Copy out the lines below that hold the word "Immm".

++++ PROVIDED ENTRIES ++++

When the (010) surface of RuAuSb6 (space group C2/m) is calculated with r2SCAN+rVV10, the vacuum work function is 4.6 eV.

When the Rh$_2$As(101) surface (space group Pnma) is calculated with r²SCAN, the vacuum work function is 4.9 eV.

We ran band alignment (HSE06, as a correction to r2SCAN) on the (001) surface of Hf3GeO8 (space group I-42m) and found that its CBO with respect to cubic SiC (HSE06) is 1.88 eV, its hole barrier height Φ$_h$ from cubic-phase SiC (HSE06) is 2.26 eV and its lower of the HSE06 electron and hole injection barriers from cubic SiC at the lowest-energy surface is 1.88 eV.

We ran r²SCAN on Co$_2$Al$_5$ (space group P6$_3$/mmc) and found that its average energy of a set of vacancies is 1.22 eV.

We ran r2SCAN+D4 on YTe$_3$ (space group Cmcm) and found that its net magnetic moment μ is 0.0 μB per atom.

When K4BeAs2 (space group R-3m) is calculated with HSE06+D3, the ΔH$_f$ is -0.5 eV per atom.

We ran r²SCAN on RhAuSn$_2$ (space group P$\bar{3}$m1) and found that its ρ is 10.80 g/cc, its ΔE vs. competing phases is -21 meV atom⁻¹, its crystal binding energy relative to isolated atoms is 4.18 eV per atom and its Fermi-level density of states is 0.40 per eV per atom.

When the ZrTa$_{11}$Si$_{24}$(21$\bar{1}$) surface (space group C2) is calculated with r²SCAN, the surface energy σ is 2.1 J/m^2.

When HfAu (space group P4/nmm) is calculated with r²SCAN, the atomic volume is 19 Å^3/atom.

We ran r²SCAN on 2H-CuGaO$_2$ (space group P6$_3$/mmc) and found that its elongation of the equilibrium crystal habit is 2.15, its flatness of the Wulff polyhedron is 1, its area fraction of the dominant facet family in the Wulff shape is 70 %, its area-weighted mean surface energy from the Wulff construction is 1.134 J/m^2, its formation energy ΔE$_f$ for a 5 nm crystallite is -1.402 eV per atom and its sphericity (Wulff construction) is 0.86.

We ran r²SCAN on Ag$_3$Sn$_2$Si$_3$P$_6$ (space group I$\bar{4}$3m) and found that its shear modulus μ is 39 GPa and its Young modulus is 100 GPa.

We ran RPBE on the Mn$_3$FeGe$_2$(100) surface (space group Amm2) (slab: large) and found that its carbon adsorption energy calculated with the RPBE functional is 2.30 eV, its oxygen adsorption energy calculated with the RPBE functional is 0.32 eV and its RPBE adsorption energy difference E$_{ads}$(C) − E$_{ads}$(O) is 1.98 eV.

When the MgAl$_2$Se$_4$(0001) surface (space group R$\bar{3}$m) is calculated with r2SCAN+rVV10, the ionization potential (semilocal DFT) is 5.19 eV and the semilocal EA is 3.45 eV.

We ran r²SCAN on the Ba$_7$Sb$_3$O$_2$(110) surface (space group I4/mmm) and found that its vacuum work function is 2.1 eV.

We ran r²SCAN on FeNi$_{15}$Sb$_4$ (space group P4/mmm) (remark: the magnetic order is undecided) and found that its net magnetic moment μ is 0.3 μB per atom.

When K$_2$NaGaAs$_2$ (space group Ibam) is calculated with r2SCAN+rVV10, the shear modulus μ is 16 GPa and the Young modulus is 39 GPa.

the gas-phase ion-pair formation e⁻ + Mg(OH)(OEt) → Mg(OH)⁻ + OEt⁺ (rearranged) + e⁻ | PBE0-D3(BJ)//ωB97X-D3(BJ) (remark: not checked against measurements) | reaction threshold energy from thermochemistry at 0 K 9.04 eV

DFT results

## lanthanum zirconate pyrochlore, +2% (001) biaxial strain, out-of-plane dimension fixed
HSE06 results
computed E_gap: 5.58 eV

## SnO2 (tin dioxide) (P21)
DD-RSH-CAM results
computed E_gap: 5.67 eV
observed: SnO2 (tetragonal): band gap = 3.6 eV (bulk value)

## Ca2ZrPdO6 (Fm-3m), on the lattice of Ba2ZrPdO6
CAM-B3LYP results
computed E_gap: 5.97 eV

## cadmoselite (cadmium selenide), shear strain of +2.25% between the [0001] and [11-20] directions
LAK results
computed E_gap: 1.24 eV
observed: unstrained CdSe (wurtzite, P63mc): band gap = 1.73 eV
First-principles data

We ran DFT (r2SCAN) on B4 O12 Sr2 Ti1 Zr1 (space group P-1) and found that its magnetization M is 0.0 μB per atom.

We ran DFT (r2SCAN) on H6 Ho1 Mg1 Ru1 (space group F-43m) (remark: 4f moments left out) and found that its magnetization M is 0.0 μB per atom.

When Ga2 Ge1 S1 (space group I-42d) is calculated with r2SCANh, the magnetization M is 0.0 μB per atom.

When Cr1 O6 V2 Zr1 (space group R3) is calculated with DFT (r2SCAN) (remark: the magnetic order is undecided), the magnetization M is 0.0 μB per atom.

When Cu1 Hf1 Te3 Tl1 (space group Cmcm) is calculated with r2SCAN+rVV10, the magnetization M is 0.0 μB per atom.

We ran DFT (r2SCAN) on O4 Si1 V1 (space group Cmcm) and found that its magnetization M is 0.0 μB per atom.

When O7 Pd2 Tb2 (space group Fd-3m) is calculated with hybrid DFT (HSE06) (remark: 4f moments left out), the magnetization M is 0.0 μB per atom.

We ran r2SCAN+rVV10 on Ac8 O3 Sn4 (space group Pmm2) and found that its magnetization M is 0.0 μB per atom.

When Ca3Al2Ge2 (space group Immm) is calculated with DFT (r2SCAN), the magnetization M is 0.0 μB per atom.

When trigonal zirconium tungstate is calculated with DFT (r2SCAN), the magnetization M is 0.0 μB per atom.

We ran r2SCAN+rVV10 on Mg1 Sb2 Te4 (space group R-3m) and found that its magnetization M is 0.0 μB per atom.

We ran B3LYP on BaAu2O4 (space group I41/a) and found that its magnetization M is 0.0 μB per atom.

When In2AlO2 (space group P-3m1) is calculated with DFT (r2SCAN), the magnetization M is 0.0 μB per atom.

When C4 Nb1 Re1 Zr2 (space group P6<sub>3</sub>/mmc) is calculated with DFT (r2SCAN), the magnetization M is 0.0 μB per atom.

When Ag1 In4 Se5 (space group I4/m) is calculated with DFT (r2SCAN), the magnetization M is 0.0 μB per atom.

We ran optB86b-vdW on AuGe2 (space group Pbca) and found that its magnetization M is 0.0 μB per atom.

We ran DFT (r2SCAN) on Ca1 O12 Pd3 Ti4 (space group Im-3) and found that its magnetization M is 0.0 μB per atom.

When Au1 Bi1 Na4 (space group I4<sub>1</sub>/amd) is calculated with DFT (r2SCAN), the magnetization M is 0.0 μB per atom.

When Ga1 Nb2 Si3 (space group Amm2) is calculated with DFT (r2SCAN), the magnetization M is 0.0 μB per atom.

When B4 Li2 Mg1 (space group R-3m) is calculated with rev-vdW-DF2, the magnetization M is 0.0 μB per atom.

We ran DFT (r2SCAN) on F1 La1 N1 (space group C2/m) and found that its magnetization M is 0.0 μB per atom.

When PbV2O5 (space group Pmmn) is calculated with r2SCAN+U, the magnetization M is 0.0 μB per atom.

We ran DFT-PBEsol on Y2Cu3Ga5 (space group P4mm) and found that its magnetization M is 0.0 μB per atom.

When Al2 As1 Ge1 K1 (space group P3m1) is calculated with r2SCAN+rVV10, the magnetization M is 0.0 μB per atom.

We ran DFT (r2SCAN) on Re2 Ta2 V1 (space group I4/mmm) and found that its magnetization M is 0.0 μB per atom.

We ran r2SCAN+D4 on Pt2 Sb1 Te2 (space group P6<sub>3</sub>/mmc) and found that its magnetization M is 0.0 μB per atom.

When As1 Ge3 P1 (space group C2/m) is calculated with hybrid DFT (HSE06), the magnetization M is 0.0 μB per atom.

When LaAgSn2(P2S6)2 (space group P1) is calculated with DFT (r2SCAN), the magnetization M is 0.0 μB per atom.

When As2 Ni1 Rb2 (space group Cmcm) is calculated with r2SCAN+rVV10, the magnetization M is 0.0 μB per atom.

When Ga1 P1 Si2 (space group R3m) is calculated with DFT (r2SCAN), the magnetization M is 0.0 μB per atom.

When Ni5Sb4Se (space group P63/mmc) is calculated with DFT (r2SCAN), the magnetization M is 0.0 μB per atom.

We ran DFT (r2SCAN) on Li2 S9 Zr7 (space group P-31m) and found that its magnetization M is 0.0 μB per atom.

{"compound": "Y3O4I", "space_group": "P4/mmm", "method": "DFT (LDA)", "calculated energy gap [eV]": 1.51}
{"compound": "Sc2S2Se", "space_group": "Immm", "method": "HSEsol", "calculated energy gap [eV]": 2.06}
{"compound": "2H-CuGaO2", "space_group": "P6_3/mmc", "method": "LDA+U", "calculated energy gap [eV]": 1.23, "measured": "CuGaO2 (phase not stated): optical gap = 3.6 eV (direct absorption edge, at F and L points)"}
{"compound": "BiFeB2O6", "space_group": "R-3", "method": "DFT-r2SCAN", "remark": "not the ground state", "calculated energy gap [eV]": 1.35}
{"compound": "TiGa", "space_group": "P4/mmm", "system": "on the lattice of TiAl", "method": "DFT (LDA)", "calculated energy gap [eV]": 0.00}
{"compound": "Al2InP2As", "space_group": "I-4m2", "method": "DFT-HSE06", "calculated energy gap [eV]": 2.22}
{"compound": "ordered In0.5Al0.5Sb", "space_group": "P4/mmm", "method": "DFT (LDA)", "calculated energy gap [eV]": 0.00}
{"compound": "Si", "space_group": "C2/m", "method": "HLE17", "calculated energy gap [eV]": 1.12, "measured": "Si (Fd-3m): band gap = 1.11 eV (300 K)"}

++++

| SOLUTION TO THE EXERCISE |
When Ca3Al2Ge2 (space group Immm) is calculated with DFT (r2SCAN), the magnetization M is 0.0 μB per atom.
{"compound": "Sc2S2Se", "space_group": "Immm", "method": "HSEsol", "calculated energy gap [eV]": 2.06}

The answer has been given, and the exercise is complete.